### WORK ORDER
Each record below must be written out again in exactly the same form.

[GIVEN INFORMATION Boundary: Start]

First-principles data

ScOs3B4 (Cmcm, orthorhombic), r²SCAN meta-GGA geometry, axes labelled b, c, a from longest to shortest; LAK + Boltzmann transport with a constant mean free path (remark: the same calculation in r2SCAN missed its lab check; the mean Hall coefficient's sign depends on the scattering that is assumed; so anisotropic that a polycrystal's value can lie far from the mean; numerically unsure, as it hardly conducts in one direction); ordinary Hall coefficient R_0 at 295 K in a weak field parallel to a (negative for electron-like carriers): 15.5 ×10⁻¹⁰ m³/C; low-field Hall coefficient R_0 for H ∥ b at T = 295 K: -1.48 ×10⁻¹⁰ m³/C; ordinary weak-field Hall coefficient at 295 K with the field along the c axis (negative for electron-like carriers): 5.74 ×10⁻¹⁰ m³/C; low-field ordinary Hall constant at 295 K, averaged over field directions (positive if hole-like): 6.59 ×10⁻¹⁰ m³/C
CaAu4Cd2 (I4/mmm), r2SCAN structure; PBEsol + Boltzmann transport with a constant mean free path (remark: the same calculation in r2SCAN missed its lab check; a component's sign depends on the scattering that is assumed); ordinary Hall coefficient R_0 at 295 K in a weak field parallel to a (negative for electron-like carriers): -0.575 ×10⁻¹⁰ m³/C; ordinary weak-field Hall coefficient at 295 K with the field along the c axis (negative for electron-like carriers): 1.43 ×10⁻¹⁰ m³/C; low-field ordinary Hall constant at 295 K, averaged over field directions (positive if hole-like): 0.092 ×10⁻¹⁰ m³/C
ZrCu2Zn (Fm-3m, cubic), structure optimized with r2SCAN; r2SCAN + Boltzmann transport with a constant mean free path (remark: this method missed its lab check); weak-field ordinary Hall coefficient at 295 K: 3.45 ×10⁻¹⁰ m³/C
SrAu2Sn2 (P4/nmm, tetragonal), structure optimized with r2SCAN; r2SCAN + SOC + Boltzmann transport with a constant mean free path (remark: the same calculation in r2SCAN missed its lab check); ordinary Hall coefficient R_0 at 295 K in a weak field parallel to a (negative for electron-like carriers): 4.63 ×10⁻¹⁰ m³/C; ordinary weak-field Hall coefficient at 295 K with the field along the c axis (negative for electron-like carriers): -1.99 ×10⁻¹⁰ m³/C; low-field ordinary Hall constant at 295 K, averaged over field directions (positive if hole-like): 2.42 ×10⁻¹⁰ m³/C
La2C2Cl (C2/c, monoclinic), r²SCAN geometry, b < c < a setting; LAK + Boltzmann transport with a constant mean free path (remark: the same calculation in r2SCAN missed its lab check; the mean Hall coefficient's sign depends on the scattering that is assumed; so anisotropic that a polycrystal's value can lie far from the mean; numerically unsure, as it hardly conducts in one direction); low-field ordinary Hall constant at 295 K, averaged over field directions (positive if hole-like): 15.8 ×10⁻¹⁰ m³/C
NiAs-type NbS, structure optimized with r2SCAN; LAK + Boltzmann transport with a constant mean free path (remark: the same calculation in r2SCAN missed its lab check; the lattice has imaginary phonons at 295 K in one or more functionals); ordinary Hall coefficient R_0 at 295 K in a weak field parallel to a (negative for electron-like carriers): -1.91 ×10⁻¹⁰ m³/C; ordinary weak-field Hall coefficient at 295 K with the field along the c axis (negative for electron-like carriers): -0.229 ×10⁻¹⁰ m³/C; low-field ordinary Hall constant at 295 K, averaged over field directions (positive if hole-like): -1.35 ×10⁻¹⁰ m³/C
ScNiGa2 (Cmcm, orthorhombic), r²SCAN meta-GGA geometry, axes labelled b, c, a from longest to shortest; r2SCAN + SOC + Boltzmann transport with a constant mean free path (remark: the same calculation in r2SCAN missed its lab check); ordinary Hall coefficient R_0 at 295 K in a weak field parallel to a (negative for electron-like carriers): 1.28 ×10⁻¹⁰ m³/C; low-field Hall coefficient R_0 for H ∥ b at T = 295 K: 6.07 ×10⁻¹⁰ m³/C; ordinary weak-field Hall coefficient at 295 K with the field along the c axis (negative for electron-like carriers): 2.66 ×10⁻¹⁰ m³/C; low-field ordinary Hall constant at 295 K, averaged over field directions (positive if hole-like): 3.33 ×10⁻¹⁰ m³/C
A15 V3As (Pm-3n, cubic), structure optimized with r2SCAN; PBEsol + Boltzmann transport with a constant relaxation time (remark: the same calculation in r2SCAN missed its lab check on Hall coefficients for a constant mean free path); weak-field ordinary Hall coefficient at 295 K: 4.24 ×10⁻¹⁰ m³/C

[GIVEN INFORMATION Boundary: End]

### RESPONSE TO THE EXERCISE
First-principles data

ScOs3B4 (Cmcm, orthorhombic), r²SCAN meta-GGA geometry, axes labelled b, c, a from longest to shortest; LAK + Boltzmann transport with a constant mean free path (remark: the same calculation in r2SCAN missed its lab check; the mean Hall coefficient's sign depends on the scattering that is assumed; so anisotropic that a polycrystal's value can lie far from the mean; numerically unsure, as it hardly conducts in one direction); ordinary Hall coefficient R_0 at 295 K in a weak field parallel to a (negative for electron-like carriers): 15.5 ×10⁻¹⁰ m³/C; low-field Hall coefficient R_0 for H ∥ b at T = 295 K: -1.48 ×10⁻¹⁰ m³/C; ordinary weak-field Hall coefficient at 295 K with the field along the c axis (negative for electron-like carriers): 5.74 ×10⁻¹⁰ m³/C; low-field ordinary Hall constant at 295 K, averaged over field directions (positive if hole-like): 6.59 ×10⁻¹⁰ m³/C
CaAu4Cd2 (I4/mmm), r2SCAN structure; PBEsol + Boltzmann transport with a constant mean free path (remark: the same calculation in r2SCAN missed its lab check; a component's sign depends on the scattering that is assumed); ordinary Hall coefficient R_0 at 295 K in a weak field parallel to a (negative for electron-like carriers): -0.575 ×10⁻¹⁰ m³/C; ordinary weak-field Hall coefficient at 295 K with the field along the c axis (negative for electron-like carriers): 1.43 ×10⁻¹⁰ m³/C; low-field ordinary Hall constant at 295 K, averaged over field directions (positive if hole-like): 0.092 ×10⁻¹⁰ m³/C
ZrCu2Zn (Fm-3m, cubic), structure optimized with r2SCAN; r2SCAN + Boltzmann transport with a constant mean free path (remark: this method missed its lab check); weak-field ordinary Hall coefficient at 295 K: 3.45 ×10⁻¹⁰ m³/C
SrAu2Sn2 (P4/nmm, tetragonal), structure optimized with r2SCAN; r2SCAN + SOC + Boltzmann transport with a constant mean free path (remark: the same calculation in r2SCAN missed its lab check); ordinary Hall coefficient R_0 at 295 K in a weak field parallel to a (negative for electron-like carriers): 4.63 ×10⁻¹⁰ m³/C; ordinary weak-field Hall coefficient at 295 K with the field along the c axis (negative for electron-like carriers): -1.99 ×10⁻¹⁰ m³/C; low-field ordinary Hall constant at 295 K, averaged over field directions (positive if hole-like): 2.42 ×10⁻¹⁰ m³/C
La2C2Cl (C2/c, monoclinic), r²SCAN geometry, b < c < a setting; LAK + Boltzmann transport with a constant mean free path (remark: the same calculation in r2SCAN missed its lab check; the mean Hall coefficient's sign depends on the scattering that is assumed; so anisotropic that a polycrystal's value can lie far from the mean; numerically unsure, as it hardly conducts in one direction); low-field ordinary Hall constant at 295 K, averaged over field directions (positive if hole-like): 15.8 ×10⁻¹⁰ m³/C
NiAs-type NbS, structure optimized with r2SCAN; LAK + Boltzmann transport with a constant mean free path (remark: the same calculation in r2SCAN missed its lab check; the lattice has imaginary phonons at 295 K in one or more functionals); ordinary Hall coefficient R_0 at 295 K in a weak field parallel to a (negative for electron-like carriers): -1.91 ×10⁻¹⁰ m³/C; ordinary weak-field Hall coefficient at 295 K with the field along the c axis (negative for electron-like carriers): -0.229 ×10⁻¹⁰ m³/C; low-field ordinary Hall constant at 295 K, averaged over field directions (positive if hole-like): -1.35 ×10⁻¹⁰ m³/C
ScNiGa2 (Cmcm, orthorhombic), r²SCAN meta-GGA geometry, axes labelled b, c, a from longest to shortest; r2SCAN + SOC + Boltzmann transport with a constant mean free path (remark: the same calculation in r2SCAN missed its lab check); ordinary Hall coefficient R_0 at 295 K in a weak field parallel to a (negative for electron-like carriers): 1.28 ×10⁻¹⁰ m³/C; low-field Hall coefficient R_0 for H ∥ b at T = 295 K: 6.07 ×10⁻¹⁰ m³/C; ordinary weak-field Hall coefficient at 295 K with the field along the c axis (negative for electron-like carriers): 2.66 ×10⁻¹⁰ m³/C; low-field ordinary Hall constant at 295 K, averaged over field directions (positive if hole-like): 3.33 ×10⁻¹⁰ m³/C
A15 V3As (Pm-3n, cubic), structure optimized with r2SCAN; PBEsol + Boltzmann transport with a constant relaxation time (remark: the same calculation in r2SCAN missed its lab check on Hall coefficients for a constant mean free path); weak-field ordinary Hall coefficient at 295 K: 4.24 ×10⁻¹⁰ m³/C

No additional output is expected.